**Your goal**
Reproduce the section of the listing that begins at the line containing "0.2 | 0.5 | 0.6 |" and finishes at the line containing "0.1 | 1.4 | 5.1 |". Include both end lines and nothing beyond them.

**The data**

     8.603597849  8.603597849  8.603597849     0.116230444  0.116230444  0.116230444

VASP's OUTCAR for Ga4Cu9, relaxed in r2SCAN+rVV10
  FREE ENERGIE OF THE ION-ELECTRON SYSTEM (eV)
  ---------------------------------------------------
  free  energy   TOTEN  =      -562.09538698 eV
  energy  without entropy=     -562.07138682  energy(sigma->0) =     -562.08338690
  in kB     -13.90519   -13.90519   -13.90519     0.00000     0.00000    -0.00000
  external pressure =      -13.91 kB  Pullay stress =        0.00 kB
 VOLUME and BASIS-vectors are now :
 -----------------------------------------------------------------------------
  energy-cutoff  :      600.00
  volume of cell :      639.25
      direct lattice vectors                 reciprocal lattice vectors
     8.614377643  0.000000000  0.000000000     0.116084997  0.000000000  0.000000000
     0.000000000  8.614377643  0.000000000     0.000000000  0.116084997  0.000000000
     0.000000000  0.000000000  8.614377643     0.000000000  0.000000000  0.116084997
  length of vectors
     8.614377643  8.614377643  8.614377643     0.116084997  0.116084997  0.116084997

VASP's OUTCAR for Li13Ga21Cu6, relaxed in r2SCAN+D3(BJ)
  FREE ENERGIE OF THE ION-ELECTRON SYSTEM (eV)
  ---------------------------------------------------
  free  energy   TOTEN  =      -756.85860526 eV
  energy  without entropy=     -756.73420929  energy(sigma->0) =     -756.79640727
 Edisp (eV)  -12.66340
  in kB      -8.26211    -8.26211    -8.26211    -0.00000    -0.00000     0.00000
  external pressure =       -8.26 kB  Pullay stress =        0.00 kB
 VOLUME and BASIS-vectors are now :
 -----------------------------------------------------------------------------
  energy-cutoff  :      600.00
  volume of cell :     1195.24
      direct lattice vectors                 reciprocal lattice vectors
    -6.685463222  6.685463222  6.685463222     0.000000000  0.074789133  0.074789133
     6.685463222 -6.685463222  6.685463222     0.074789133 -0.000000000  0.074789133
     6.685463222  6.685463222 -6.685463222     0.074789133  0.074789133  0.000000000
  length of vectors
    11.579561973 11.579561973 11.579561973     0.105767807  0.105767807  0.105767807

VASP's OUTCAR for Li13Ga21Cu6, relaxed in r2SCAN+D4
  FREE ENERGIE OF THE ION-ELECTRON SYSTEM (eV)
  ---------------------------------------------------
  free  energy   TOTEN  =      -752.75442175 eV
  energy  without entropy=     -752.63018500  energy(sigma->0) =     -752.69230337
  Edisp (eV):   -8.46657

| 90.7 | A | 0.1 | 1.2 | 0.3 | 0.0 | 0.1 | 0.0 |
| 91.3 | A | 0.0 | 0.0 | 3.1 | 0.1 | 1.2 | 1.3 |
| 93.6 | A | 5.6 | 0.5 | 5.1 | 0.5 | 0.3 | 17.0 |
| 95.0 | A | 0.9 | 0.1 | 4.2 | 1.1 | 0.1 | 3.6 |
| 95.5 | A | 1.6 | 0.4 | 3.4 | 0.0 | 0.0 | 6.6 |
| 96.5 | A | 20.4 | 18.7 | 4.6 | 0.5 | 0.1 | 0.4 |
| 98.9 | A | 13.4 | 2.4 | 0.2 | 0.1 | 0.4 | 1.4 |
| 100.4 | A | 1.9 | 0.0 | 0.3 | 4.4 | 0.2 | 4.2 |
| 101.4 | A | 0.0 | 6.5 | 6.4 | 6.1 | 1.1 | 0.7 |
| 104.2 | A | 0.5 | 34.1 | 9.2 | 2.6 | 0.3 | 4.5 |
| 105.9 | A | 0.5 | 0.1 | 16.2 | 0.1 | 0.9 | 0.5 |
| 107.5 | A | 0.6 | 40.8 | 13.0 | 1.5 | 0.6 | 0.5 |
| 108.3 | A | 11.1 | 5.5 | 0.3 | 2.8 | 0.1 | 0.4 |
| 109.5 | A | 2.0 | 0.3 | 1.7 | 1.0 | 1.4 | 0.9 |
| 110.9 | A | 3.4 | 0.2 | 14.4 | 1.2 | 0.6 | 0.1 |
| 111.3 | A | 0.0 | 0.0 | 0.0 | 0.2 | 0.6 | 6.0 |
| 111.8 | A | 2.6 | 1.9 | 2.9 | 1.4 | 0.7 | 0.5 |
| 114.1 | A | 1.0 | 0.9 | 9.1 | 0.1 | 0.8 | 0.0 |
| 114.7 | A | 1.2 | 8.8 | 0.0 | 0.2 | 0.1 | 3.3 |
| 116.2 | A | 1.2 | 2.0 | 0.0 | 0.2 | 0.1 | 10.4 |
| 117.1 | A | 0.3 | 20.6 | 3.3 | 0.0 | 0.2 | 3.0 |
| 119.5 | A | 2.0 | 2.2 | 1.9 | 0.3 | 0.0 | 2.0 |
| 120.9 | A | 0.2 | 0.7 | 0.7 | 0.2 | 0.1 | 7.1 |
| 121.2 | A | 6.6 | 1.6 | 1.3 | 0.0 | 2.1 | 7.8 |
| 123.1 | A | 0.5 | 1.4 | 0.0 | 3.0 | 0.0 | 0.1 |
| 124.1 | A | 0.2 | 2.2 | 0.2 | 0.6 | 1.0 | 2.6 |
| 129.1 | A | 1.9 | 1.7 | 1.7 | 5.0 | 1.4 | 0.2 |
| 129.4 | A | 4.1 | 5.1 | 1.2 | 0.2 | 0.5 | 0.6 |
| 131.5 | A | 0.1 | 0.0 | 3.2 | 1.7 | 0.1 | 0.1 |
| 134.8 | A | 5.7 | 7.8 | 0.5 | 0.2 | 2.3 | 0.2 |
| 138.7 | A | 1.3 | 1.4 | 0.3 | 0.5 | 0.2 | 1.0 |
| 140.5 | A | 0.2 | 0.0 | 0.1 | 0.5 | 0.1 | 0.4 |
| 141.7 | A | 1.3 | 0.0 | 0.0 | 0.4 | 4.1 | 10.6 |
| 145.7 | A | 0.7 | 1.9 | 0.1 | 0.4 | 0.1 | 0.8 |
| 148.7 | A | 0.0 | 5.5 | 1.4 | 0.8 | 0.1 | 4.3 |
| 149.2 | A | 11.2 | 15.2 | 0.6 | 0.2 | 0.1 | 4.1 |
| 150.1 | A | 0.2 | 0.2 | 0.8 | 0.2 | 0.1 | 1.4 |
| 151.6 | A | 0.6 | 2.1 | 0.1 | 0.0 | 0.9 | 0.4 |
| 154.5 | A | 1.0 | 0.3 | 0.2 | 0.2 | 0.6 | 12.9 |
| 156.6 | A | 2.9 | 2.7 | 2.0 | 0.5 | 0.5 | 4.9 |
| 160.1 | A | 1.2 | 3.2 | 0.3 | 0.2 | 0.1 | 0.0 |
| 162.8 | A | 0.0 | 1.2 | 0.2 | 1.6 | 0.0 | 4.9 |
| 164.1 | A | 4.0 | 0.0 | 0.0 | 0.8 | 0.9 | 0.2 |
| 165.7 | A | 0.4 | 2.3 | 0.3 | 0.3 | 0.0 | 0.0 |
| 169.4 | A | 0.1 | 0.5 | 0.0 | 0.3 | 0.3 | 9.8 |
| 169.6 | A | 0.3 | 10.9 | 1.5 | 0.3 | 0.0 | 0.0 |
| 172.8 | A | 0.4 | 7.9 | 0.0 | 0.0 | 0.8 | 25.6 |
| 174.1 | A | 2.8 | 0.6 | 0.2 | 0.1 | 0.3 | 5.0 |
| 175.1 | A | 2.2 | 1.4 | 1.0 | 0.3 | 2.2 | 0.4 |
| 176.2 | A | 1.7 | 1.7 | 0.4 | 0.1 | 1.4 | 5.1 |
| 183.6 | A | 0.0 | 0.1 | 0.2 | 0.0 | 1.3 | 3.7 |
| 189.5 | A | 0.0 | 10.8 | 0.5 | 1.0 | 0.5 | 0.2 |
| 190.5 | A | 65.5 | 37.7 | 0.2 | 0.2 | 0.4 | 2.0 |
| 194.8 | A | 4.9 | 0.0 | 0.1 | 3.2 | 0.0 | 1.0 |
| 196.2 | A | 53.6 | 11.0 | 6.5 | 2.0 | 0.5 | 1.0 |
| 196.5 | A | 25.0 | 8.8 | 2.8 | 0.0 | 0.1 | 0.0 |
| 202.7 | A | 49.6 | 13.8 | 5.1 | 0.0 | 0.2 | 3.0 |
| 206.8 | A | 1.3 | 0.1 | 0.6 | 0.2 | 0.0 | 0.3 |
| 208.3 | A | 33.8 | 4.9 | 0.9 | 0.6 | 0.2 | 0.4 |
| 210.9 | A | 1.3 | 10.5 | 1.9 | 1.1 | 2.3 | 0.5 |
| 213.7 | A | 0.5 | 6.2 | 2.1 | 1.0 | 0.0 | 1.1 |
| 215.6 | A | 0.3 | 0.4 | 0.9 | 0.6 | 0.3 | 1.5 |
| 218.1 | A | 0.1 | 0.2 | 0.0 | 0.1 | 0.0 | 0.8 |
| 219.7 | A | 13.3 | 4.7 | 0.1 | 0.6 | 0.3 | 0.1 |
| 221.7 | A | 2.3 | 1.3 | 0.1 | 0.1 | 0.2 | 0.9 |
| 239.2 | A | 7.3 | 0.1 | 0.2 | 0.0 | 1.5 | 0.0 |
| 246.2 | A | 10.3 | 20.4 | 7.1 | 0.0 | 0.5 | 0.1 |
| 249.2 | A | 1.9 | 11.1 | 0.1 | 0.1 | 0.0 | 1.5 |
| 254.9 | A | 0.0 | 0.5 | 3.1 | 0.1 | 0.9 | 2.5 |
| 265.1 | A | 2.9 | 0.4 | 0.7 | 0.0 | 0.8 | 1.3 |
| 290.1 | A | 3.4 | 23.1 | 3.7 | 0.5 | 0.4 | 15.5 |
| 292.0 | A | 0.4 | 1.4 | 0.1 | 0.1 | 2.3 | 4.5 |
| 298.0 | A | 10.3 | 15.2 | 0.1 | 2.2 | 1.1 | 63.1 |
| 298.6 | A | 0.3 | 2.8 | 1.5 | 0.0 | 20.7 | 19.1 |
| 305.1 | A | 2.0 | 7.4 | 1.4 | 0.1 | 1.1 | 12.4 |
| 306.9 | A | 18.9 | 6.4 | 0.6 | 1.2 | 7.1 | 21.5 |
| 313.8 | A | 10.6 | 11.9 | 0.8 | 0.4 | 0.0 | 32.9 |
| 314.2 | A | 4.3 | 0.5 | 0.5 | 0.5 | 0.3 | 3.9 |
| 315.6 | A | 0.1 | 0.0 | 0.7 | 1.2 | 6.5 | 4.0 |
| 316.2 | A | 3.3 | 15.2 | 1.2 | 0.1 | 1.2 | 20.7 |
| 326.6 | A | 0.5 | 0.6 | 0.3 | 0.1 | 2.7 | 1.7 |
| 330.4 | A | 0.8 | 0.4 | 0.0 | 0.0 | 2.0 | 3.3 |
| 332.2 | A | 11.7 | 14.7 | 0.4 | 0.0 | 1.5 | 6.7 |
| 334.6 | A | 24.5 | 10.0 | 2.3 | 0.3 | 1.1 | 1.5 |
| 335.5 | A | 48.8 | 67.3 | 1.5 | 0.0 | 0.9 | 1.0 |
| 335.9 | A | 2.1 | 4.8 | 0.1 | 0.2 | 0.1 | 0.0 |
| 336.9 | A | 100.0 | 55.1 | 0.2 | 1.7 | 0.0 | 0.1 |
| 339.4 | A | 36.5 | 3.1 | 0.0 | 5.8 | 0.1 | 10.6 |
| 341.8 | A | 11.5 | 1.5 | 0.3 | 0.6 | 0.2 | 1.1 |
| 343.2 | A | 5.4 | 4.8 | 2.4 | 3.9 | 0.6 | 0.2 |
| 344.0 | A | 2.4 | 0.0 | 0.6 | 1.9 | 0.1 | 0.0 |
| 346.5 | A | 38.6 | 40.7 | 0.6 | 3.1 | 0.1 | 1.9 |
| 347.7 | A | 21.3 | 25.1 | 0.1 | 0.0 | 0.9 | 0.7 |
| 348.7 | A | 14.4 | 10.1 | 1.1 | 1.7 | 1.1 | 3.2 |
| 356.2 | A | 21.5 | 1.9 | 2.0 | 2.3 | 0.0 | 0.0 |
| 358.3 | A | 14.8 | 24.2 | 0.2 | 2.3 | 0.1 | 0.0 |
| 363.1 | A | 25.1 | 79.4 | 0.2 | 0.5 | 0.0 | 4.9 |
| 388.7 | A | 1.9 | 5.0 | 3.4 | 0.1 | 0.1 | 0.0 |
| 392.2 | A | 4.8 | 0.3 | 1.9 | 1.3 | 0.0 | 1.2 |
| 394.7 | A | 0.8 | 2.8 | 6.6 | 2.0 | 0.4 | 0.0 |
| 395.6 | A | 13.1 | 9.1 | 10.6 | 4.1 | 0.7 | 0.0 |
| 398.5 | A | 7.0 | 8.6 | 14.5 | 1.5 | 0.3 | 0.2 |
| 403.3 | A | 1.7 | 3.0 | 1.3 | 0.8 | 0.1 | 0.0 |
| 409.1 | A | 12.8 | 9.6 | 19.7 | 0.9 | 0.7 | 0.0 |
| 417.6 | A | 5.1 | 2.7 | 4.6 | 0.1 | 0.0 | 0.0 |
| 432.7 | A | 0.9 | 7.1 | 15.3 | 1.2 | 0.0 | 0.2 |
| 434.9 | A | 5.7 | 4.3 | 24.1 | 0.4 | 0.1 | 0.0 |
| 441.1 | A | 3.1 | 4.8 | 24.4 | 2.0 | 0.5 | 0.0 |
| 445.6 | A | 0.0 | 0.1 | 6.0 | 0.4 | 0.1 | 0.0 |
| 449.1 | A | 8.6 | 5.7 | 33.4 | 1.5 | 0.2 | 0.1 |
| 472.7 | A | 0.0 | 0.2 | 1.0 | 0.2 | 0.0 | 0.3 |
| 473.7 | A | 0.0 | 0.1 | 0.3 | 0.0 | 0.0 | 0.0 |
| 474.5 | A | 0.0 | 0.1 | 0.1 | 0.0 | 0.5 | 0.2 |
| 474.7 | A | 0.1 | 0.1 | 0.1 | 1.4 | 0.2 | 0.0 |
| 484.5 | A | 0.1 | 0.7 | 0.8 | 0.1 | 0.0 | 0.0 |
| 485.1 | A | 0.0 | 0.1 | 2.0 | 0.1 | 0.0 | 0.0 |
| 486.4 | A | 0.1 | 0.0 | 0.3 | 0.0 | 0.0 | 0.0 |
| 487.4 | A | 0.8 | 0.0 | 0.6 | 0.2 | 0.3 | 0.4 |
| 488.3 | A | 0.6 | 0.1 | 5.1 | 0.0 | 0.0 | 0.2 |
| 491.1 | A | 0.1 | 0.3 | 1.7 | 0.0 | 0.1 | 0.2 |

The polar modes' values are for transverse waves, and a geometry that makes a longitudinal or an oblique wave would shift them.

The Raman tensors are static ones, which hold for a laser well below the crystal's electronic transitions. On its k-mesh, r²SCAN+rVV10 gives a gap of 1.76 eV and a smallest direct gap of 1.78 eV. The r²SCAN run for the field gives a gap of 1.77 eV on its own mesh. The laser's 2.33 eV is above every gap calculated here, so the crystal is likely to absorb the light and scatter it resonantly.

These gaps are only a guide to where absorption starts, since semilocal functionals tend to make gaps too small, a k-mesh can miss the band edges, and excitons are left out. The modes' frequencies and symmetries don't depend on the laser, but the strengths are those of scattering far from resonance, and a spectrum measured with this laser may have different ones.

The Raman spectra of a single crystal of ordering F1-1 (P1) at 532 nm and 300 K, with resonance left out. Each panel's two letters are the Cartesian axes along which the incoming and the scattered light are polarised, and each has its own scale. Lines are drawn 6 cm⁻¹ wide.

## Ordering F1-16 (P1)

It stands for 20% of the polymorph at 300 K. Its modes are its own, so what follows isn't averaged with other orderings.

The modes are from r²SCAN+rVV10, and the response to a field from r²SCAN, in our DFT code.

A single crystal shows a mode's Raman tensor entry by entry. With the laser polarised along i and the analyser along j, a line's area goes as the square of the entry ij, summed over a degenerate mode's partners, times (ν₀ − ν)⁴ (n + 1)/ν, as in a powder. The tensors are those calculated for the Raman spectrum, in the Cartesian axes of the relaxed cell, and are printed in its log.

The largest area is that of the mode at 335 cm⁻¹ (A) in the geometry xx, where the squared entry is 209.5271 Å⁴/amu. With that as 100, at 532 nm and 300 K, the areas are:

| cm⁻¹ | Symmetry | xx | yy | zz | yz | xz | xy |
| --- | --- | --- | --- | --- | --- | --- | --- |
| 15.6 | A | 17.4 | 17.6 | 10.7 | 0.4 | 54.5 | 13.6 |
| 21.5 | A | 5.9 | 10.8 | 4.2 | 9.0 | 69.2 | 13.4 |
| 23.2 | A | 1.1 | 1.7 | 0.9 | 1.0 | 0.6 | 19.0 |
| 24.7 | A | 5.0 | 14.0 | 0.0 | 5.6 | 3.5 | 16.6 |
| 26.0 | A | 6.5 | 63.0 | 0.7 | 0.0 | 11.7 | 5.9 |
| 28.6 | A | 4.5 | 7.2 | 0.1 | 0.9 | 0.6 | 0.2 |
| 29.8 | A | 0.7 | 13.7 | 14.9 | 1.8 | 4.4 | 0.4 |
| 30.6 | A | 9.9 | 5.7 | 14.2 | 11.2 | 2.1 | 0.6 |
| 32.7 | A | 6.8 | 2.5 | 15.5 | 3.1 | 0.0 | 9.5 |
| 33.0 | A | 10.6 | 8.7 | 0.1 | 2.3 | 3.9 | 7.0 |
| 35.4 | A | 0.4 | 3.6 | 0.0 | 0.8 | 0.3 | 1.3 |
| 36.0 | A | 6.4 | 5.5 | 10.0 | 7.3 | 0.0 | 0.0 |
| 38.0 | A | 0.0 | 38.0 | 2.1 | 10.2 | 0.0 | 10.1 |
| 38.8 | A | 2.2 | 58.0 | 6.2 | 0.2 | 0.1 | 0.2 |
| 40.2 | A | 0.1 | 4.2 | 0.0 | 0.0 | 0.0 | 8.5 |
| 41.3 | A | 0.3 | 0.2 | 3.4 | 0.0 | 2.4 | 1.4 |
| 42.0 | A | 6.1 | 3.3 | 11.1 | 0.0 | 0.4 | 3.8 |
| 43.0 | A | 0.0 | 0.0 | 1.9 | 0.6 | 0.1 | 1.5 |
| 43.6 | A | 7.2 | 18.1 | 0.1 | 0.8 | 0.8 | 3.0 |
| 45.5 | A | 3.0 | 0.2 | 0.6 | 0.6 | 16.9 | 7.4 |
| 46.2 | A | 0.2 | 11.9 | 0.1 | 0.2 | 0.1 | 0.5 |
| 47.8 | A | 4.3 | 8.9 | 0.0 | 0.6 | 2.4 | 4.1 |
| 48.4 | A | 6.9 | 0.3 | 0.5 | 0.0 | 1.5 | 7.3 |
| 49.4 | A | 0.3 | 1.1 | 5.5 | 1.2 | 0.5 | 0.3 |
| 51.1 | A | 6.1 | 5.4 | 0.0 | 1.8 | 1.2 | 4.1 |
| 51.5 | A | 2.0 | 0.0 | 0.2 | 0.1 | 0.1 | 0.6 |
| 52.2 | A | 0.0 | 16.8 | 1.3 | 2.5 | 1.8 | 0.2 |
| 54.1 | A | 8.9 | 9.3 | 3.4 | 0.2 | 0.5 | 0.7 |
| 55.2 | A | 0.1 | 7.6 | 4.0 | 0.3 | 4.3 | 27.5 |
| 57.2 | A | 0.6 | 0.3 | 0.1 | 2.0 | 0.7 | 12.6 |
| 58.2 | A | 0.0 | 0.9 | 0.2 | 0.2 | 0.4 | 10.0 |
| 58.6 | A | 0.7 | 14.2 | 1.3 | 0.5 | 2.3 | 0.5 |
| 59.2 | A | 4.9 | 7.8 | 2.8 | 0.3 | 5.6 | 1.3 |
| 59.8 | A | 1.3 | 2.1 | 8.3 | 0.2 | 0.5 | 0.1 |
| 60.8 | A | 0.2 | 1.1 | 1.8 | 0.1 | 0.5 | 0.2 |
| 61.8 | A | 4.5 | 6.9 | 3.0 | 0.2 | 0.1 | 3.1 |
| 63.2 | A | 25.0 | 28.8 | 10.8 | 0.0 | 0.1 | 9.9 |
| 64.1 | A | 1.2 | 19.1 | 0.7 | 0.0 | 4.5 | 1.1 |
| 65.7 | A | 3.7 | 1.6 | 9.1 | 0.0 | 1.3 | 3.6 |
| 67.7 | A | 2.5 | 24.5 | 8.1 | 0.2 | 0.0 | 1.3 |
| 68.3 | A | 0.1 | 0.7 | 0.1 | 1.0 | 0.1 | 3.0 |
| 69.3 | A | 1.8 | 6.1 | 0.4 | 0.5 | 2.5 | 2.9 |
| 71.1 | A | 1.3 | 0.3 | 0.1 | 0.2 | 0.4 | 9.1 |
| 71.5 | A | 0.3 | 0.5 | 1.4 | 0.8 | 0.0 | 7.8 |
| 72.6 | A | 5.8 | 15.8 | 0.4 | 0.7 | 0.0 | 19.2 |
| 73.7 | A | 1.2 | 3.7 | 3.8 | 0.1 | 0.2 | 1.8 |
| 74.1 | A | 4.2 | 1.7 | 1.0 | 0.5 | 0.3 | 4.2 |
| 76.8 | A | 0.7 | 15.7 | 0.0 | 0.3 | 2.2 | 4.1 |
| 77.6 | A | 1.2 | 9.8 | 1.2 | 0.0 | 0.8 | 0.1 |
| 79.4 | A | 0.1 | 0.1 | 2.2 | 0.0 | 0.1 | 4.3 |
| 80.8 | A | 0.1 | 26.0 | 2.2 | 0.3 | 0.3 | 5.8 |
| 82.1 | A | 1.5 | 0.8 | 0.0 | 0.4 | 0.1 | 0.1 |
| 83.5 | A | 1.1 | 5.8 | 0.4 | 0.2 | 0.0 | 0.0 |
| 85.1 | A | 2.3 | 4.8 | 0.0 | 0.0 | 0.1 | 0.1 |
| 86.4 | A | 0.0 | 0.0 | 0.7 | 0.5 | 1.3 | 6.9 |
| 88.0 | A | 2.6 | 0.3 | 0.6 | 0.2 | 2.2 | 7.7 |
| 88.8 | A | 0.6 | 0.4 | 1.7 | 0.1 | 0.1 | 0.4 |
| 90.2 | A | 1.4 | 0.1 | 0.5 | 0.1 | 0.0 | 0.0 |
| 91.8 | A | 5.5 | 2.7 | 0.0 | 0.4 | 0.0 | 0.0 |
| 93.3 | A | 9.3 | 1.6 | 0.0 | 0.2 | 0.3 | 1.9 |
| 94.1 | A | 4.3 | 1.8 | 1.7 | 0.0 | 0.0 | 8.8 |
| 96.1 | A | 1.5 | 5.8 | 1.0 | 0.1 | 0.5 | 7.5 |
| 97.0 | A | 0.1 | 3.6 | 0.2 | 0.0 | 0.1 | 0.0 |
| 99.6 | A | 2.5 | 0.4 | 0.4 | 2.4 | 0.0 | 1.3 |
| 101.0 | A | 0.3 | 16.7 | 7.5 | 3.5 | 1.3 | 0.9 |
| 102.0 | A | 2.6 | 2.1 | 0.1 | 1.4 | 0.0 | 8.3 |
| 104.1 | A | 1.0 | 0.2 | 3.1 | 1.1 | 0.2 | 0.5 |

**Result**
| 129.4 | A | 4.1 | 5.1 | 1.2 | 0.2 | 0.5 | 0.6 |
| 131.5 | A | 0.1 | 0.0 | 3.2 | 1.7 | 0.1 | 0.1 |
| 134.8 | A | 5.7 | 7.8 | 0.5 | 0.2 | 2.3 | 0.2 |
| 138.7 | A | 1.3 | 1.4 | 0.3 | 0.5 | 0.2 | 1.0 |
| 140.5 | A | 0.2 | 0.0 | 0.1 | 0.5 | 0.1 | 0.4 |
| 141.7 | A | 1.3 | 0.0 | 0.0 | 0.4 | 4.1 | 10.6 |
| 145.7 | A | 0.7 | 1.9 | 0.1 | 0.4 | 0.1 | 0.8 |
| 148.7 | A | 0.0 | 5.5 | 1.4 | 0.8 | 0.1 | 4.3 |
| 149.2 | A | 11.2 | 15.2 | 0.6 | 0.2 | 0.1 | 4.1 |
| 150.1 | A | 0.2 | 0.2 | 0.8 | 0.2 | 0.1 | 1.4 |
| 151.6 | A | 0.6 | 2.1 | 0.1 | 0.0 | 0.9 | 0.4 |
| 154.5 | A | 1.0 | 0.3 | 0.2 | 0.2 | 0.6 | 12.9 |
| 156.6 | A | 2.9 | 2.7 | 2.0 | 0.5 | 0.5 | 4.9 |
| 160.1 | A | 1.2 | 3.2 | 0.3 | 0.2 | 0.1 | 0.0 |
| 162.8 | A | 0.0 | 1.2 | 0.2 | 1.6 | 0.0 | 4.9 |
| 164.1 | A | 4.0 | 0.0 | 0.0 | 0.8 | 0.9 | 0.2 |
| 165.7 | A | 0.4 | 2.3 | 0.3 | 0.3 | 0.0 | 0.0 |
| 169.4 | A | 0.1 | 0.5 | 0.0 | 0.3 | 0.3 | 9.8 |
| 169.6 | A | 0.3 | 10.9 | 1.5 | 0.3 | 0.0 | 0.0 |
| 172.8 | A | 0.4 | 7.9 | 0.0 | 0.0 | 0.8 | 25.6 |
| 174.1 | A | 2.8 | 0.6 | 0.2 | 0.1 | 0.3 | 5.0 |
| 175.1 | A | 2.2 | 1.4 | 1.0 | 0.3 | 2.2 | 0.4 |
| 176.2 | A | 1.7 | 1.7 | 0.4 | 0.1 | 1.4 | 5.1 |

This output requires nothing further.